■ Aim of the exercise
Look through the records below for the line with "Q: What does r²SCAN+rVV10//rev-vdW-DF2". Return that line and each one after it up to and including the line with "A: The reaction", exactly.

[Saved entries]
Start of Block

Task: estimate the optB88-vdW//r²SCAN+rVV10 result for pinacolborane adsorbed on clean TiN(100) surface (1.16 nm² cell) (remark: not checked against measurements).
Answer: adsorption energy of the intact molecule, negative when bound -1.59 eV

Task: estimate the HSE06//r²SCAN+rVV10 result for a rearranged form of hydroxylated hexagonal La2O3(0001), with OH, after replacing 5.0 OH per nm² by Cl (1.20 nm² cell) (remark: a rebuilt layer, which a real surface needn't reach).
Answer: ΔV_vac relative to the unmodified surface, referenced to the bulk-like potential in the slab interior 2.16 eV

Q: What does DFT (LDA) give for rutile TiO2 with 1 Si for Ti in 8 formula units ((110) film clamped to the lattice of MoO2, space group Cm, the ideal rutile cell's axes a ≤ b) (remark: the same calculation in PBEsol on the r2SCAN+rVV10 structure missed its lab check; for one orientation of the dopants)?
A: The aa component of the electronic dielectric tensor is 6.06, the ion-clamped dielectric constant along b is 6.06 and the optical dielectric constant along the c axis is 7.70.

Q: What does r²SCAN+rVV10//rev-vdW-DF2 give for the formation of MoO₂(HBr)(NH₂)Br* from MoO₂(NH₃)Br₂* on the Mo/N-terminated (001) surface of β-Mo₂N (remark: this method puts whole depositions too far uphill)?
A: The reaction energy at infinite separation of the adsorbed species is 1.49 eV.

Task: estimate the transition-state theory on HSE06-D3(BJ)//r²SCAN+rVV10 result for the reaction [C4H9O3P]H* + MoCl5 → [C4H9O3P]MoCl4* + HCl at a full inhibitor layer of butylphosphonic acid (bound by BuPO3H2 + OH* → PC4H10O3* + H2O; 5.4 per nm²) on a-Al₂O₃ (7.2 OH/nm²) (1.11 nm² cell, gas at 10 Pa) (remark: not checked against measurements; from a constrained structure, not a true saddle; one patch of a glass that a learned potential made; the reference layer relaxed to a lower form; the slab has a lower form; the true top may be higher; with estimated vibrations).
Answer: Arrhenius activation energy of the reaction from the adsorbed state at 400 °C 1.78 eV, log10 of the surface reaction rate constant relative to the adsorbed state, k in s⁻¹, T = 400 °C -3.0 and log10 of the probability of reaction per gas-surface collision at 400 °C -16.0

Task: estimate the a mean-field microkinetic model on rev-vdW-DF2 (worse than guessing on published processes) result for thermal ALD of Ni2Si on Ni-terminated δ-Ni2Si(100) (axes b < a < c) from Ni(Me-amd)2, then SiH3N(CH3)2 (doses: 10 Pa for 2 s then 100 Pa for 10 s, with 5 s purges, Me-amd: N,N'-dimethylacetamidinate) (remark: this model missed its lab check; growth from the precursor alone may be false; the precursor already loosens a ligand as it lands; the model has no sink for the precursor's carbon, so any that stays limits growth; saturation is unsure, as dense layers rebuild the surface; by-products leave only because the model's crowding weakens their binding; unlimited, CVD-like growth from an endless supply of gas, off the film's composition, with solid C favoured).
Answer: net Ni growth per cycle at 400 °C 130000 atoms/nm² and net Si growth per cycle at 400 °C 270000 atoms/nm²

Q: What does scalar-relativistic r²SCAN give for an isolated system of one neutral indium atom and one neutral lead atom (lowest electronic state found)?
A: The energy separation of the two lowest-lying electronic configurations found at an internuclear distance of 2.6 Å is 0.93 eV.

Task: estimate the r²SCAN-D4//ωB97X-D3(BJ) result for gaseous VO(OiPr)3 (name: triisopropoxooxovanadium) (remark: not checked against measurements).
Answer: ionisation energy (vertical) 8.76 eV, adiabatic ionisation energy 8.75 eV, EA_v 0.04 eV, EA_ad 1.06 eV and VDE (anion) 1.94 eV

End of Block

■ Task output
Q: What does r²SCAN+rVV10//rev-vdW-DF2 give for the formation of MoO₂(HBr)(NH₂)Br* from MoO₂(NH₃)Br₂* on the Mo/N-terminated (001) surface of β-Mo₂N (remark: this method puts whole depositions too far uphill)?
A: The reaction energy at infinite separation of the adsorbed species is 1.49 eV.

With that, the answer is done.